→ **TASK GOAL**:
Should a line below contain the word "does", report it.

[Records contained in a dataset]
Simulation summary

crystal  space group  functional  ħω_p (directional average) [eV]  ⟨ρλ⟩ (orientational average) [10⁻¹⁶ Ω m²]  in-plane ρ0 × λ (⊥ c) [10⁻¹⁶ Ω m²]
NiZrSi4  R-3m  r²SCAN  3.287  25.88  34.13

[DFT (LDA)] MoAl5 [R-3c], Zn substituting for Mo, 12.5% Zn: average DOS within approximately ±0.4 eV of the Fermi level = 0.328 states/eV per atom
[mBEEF] delta-AuSn [P63/mmc], Ga substituting for Au, 25% Ga: average DOS within approximately ±0.4 eV of the Fermi level = 0.386 states/eV per atom
[hybrid DFT (HSE06)] Ba5SrZn6Ga2 [P1], close pair: average DOS within approximately ±0.4 eV of the Fermi level = 0.686 states/eV per atom
[DFT (LDA)] Mg4LaCu [P-62m]: average DOS within approximately ±0.4 eV of the Fermi level = 0.606 states/eV per atom
[AM05] Y6Cu6InGe2 [C2/m]: average DOS within approximately ±0.4 eV of the Fermi level = 0.653 states/eV per atom
[hybrid DFT (HSE06)] Zr5Sb3Se [P63/mcm], substitutional Bi impurity at the Sb site, 1/12 substitution: average DOS within approximately ±0.4 eV of the Fermi level = 0.469 states/eV per atom
[hybrid DFT (HSE06)] Au3Ag2Sn2 [C2/m], substitutional Mg impurity at the Ag site, 1/8 substitution: average DOS within approximately ±0.4 eV of the Fermi level = 0.256 states/eV per atom
[vdW-DF2] Nb7V [I4/mmm], neutral missing vanadium atom, 32-atom supercell: average DOS within approximately ±0.4 eV of the Fermi level = 1.428 states/eV per atom
[DFT (LDA)] MoNi2Cu [P4/mmm], Al substituting for Ni, 1 in 16: average DOS within approximately ±0.4 eV of the Fermi level = 0.734 states/eV per atom
[r²SCAN+rVV10] Ba3ZrRu2O9 [P63/mmc], substitutional Mn impurity at the Ru site, 1/4 substitution (remark: doubtful: the cells may be in different spin or electronic states, so their differences needn't come from the stated change): average DOS within approximately ±0.4 eV of the Fermi level = 0.251 states/eV per atom
[r²SCAN+D3(BJ)] CaCu2O3 [Pmmn], substitutional N impurity at the O site (4-fold site), 1/24 substitution: average DOS within approximately ±0.4 eV of the Fermi level = 0.274 states/eV per atom
[optB88-vdW] A15 Ta3Au, substitutional Ru impurity at the Au site, 1/8 substitution: average DOS within approximately ±0.4 eV of the Fermi level = 1.033 states/eV per atom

Computed values

Within MACE-MPA-0 (machine-learned potential), Nb substituting for U in UPt2Si2 (Fmmm) (1 in 6) (remark: doubtful) is found to have a substitution energy E_sub of 1.37 eV. Within HISS, tetragonal Na₂SrCoO₄ (100) (#82) (14.2 Å thick film) is found to have a total magnetic moment per atom of 0.38 μB per atom. Ru substituting for Mg in MgC2 (P42/mnm) (1 in 16) was studied in DD-PBE0, where its calculated largest Eg near the Fermi energy equals 3.686 eV and its calculated highest occupied to lowest unoccupied eigenvalue gap equals 3.686 eV. Within DFT (PBEsol), the point defect P_S in trigonal Sc₅Sb₃S (#162) (1 out of 6) is found to have a mean density of states in a window of roughly ±0.4 eV centred on EF of 0.700 states/eV per atom. The (100) surface of Mg2LaZn2 (I4/mmm) (6.5 Å film) was studied in HSE12, where its mean density of states in a window of roughly ±0.2 eV centred on EF equals 0.551 states/eV per atom. The point defect P_Si (site 2 of 4) in monoclinic SnSi₄ (#15) (1 out of 24) was studied in r2SCAN meta-GGA, where its cell parameter a equals 5.653 Å, its unit cell dimension b equals 28.25 Å, its unit-cell parameter c equals 3.984 Å, its ⟨d⟩ from the doped site to its 4 NNs equals 2.472 Å and its change in average atomic volume equals -0.675 %. orthorhombic Pt₅NiGe₃ (#38) was studied in r2SCAN+rVV10, where its E_form equals -0.37 eV atom⁻¹. orthorhombic Sc₃NiZn₂ (010) (#65) (20.6 Å thick film) was studied in HSE06 hybrid DFT, where its calculated VBM–CBM gap equals 0.00 eV. Within DFT-LDA, the (11-20) surface of RbCdInCl6 (P312) (10.0 Å film) is found to have a calculated min. direct gap of 2.917 eV. The point defect Pd_Si in orthorhombic platinum silicide (#62) (1 out of 16) was studied in r2SCAN meta-GGA, where its cell parameter a equals 5.624 Å, its unit cell dimension b equals 3.540 Å, its unit-cell parameter c equals 6.062 Å, its ⟨d⟩ from the doped site to its 8 NNs equals 2.676 Å and its change in average atomic volume equals 0.076 %. Within HSE06 hybrid DFT, a sheet of PbGeI4 (C2/m) (3 layers) is found to have a CBM depth below vacuum of 3.68 eV. Within TM, tetragonal Mg₂Ir₂Si (100) (#127) (12.2 Å thick film) (remark: doubtful: it includes the strain energy of another functional's geometry) is found to have a γ_surf of 2.18 J m⁻².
Calculated properties

Q: What does DFT (PBEsol) give for Ni3Ba2 (P-3m1, #164) (remark: without LO-TO splitting)?
A: The highest zone-center phonon frequency is 248 cm-1.

Q: What does DFT (PBEsol) give for InPO4 (C2221)?
A: The formation energy is -2.02 eV/atom.

Q: What does AM05 give for Al2CoY (Cmcm, #63) (ε_[100] = +1.5%, uniaxial)?
A: The density of states within about 0.2 eV of the Fermi level is 0.746 states/eV per atom, the energy relative to the unstrained cell is 1.153 meV/atom and the uniaxial stress, positive in tension is 1.530 GPa.

Task: estimate the DFT (LDA) result for Zr2CB (P4mm, #99).
Answer: density of states within about 0.4 eV of the Fermi level 0.388 states/eV per atom

Q: What does r2SCAN+SOC give for In3Cu4Au (Pmm2, #25)?
A: The density of states within about 0.4 eV of the Fermi level is 0.385 states/eV per atom.

Q: What does PET-OMAD-S (machine-learned potential) give for TiAl7 (P2/m)?
A: The formation energy is -0.13 eV/atom.

Task: estimate the r2SCAN+D3(BJ) result for Ti3Se2S4 (C2/m, #12).
Answer: volume 20.1 Å³/atom

Q: What does DFT (PBEsol) give for AgYTe2 (P2/m, #10)?
A: The mean electron effective mass is 0.27 m_e.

Within PET-OMAD-S+D3(BJ) (machine-learned potential), monoclinic Mo2W2S4Se3Te in Pm (periodic 1/1 multilayer) is found to have a shear modulus (Hill average) of 47.25 GPa, a Young's modulus (Hill average) of 117.5 GPa, a highest zone-centre vibration of the computed cell of 417.1 cm⁻¹ and a Poisson's ratio (Hill average) of 0.244.
A nanosheet of WSeTe (double layer, interlayer rotation 180°, Te at the Se top site) was studied in PBE+D3(BJ), where its lattice constant a equals 3.386 Å, its mean distance to the nearest neighbour equals 2.603 Å, its height between the outermost atoms equals 10.78 Å and its spacing of the two layers' centres equals 7.265 Å.
Within PBE0@PBE, Cd4S2TeSe in Pm (1 + 1 superlattice) is found to have a computed band gap of 1.78 eV.
Rb2Li2SeS in P4mm (1 + 1 superlattice) was studied in HSE06@PBE, where its computed band gap equals 3.50 eV.
Within PET-OMat-S (machine-learned potential), trigonal CoPdNi in P3m1 is found to have a volume of 12.5 Å³ per atom.
Within PBE+rVV10L, WMoSe2Te2 in P3m1 is found to have a hole mass (harmonic mean over directions) of 1.170 m_e.
Within r2SCAN+D3(BJ), a nanosheet of PbI2 (lead diiodide) (bilayer, 180° twist, I on top of I) is found to have an electron affinity of 3.63 eV.
hexagonal SbNbC2 in P6_3mc was studied in PBE+D3(BJ), where its volume equals 17.5 Å³ per atom.
TiNbRe2 in C2/m was studied in r2SCAN, where its mean distance from Ti to its 8 nearest neighbours equals 2.726 Å.
Ag4TiS4 in I-42m was studied in PBE (remark: doubtful: it includes the strain energy of another functional's geometry), where its formation energy equals -0.46 eV per atom.
Within PBE, monoclinic PdBrCl in Cc (periodic 1/1 multilayer) (remark: doubtful: it includes the strain energy of another functional's geometry) is found to have a formation energy of -0.43 eV per atom.
Within PET-OMat-S (machine-learned potential), orthorhombic SnMoNi6 in Pmm2 (periodic 1/1 multilayer) is found to have an elastic Debye temperature of 390.0 K.
Within SCAN, AlGaNAs in Pmm2 (remark: doubtful: it includes the strain energy of another functional's geometry) is found to have a formation energy of -0.45 eV per atom.
Within SevenNet-0 (machine-learned potential), monoclinic Li2TeO3 (lithium tellurite) in Cc is found to have a formation energy of -1.63 eV per atom.
Within PBEsol, orthorhombic Ir4Pd3Au3 in Pmmm (periodic 1/1 multilayer) is found to have a volume of 15.0 Å³ per atom.
Within r2SCAN, a nanosheet of WTe2 (tungsten telluride) is found to have an ionization energy of 4.82 eV.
{"formula": "Sc2Rh3Sn2", "sg": "R3m", "xc": "DFT-r2SCAN", "remark": "metallic, and in good metals electrons carry most of the heat", "bulk modulus divided by modulus of rigidity": 2.04, "longitudinal elastic wave velocity (v_l) [km/s]": 5.34, "shear sound velocity [km/s]": 2.91, "mean sound velocity v_m [km/s]": 3.24, "Θ_D [K]": 367, "theoretical minimum κ_L [W/m·K]": 0.90}
{"formula": "Sc2Co2Al", "sg": "Immm", "xc": "DFT-r2SCAN", "remark": "metallic, and in good metals electrons carry most of the heat", "bulk modulus divided by modulus of rigidity": 2.39, "longitudinal elastic wave velocity (v_l) [km/s]": 5.98, "shear sound velocity [km/s]": 3.10, "mean sound velocity v_m [km/s]": 3.47, "Θ_D [K]": 411, "theoretical minimum κ_L [W/m·K]": 1.1}
{"formula": "Y2Cr2Si2C", "sg": "C2/m", "xc": "DFT-r2SCAN", "remark": "metallic, and in good metals electrons carry most of the heat", "bulk modulus divided by modulus of rigidity": 1.35, "longitudinal elastic wave velocity (v_l) [km/s]": 6.48, "shear sound velocity [km/s]": 3.95, "mean sound velocity v_m [km/s]": 4.37, "Θ_D [K]": 509, "theoretical minimum κ_L [W/m·K]": 1.2}
{"formula": "Fr2HgCl4", "sg": "I4/mmm", "xc": "r²SCAN+rVV10", "bulk modulus divided by modulus of rigidity": 4.01, "longitudinal elastic wave velocity (v_l) [km/s]": 2.27, "shear sound velocity [km/s]": 0.98, "mean sound velocity v_m [km/s]": 1.11, "Θ_D [K]": 101, "theoretical minimum κ_L [W/m·K]": 0.22}
{"formula": "Pb2V3O9", "sg": "P1", "xc": "r²SCAN+U", "bulk modulus divided by modulus of rigidity": 1.86, "longitudinal elastic wave velocity (v_l) [km/s]": 4.13, "shear sound velocity [km/s]": 2.31, "mean sound velocity v_m [km/s]": 2.57, "Θ_D [K]": 321, "theoretical minimum κ_L [W/m·K]": 0.85}
{"formula": "tetragonal CaRu2B2 (calcium ruthenium boride)", "sg": "I4/mmm, tetragonal", "xc": "DFT-r2SCAN", "remark": "metallic, and in good metals electrons carry most of the heat", "bulk modulus divided by modulus of rigidity": 2.18, "longitudinal elastic wave velocity (v_l) [km/s]": 5.49, "shear sound velocity [km/s]": 2.93, "mean sound velocity v_m [km/s]": 3.27, "Θ_D [K]": 390, "theoretical minimum κ_L [W/m·K]": 1.0}
{"formula": "orthorhombic Mn2CoRu intermetallic", "sg": "Imm2, orthorhombic", "xc": "DFT-r2SCAN", "remark": "metallic, and in good metals electrons carry most of the heat", "bulk modulus divided by modulus of rigidity": 2.19, "longitudinal elastic wave velocity (v_l) [km/s]": 5.40, "shear sound velocity [km/s]": 2.88, "mean sound velocity v_m [km/s]": 3.22, "Θ_D [K]": 407, "theoretical minimum κ_L [W/m·K]": 1.1}
{"formula": "alpha-Cu2P2O7", "xc": "DFT-r2SCAN", "bulk modulus divided by modulus of rigidity": 1.91, "longitudinal elastic wave velocity (v_l) [km/s]": 6.23, "shear sound velocity [km/s]": 3.46, "mean sound velocity v_m [km/s]": 3.85, "Θ_D [K]": 513, "theoretical minimum κ_L [W/m·K]": 1.5}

→ **ANSWER SPACE**:
Q: What does DFT (PBEsol) give for Ni3Ba2 (P-3m1, #164) (remark: without LO-TO splitting)?
Q: What does DFT (PBEsol) give for InPO4 (C2221)?
Q: What does AM05 give for Al2CoY (Cmcm, #63) (ε_[100] = +1.5%, uniaxial)?
Q: What does r2SCAN+SOC give for In3Cu4Au (Pmm2, #25)?
Q: What does PET-OMAD-S (machine-learned potential) give for TiAl7 (P2/m)?
Q: What does DFT (PBEsol) give for AgYTe2 (P2/m, #10)?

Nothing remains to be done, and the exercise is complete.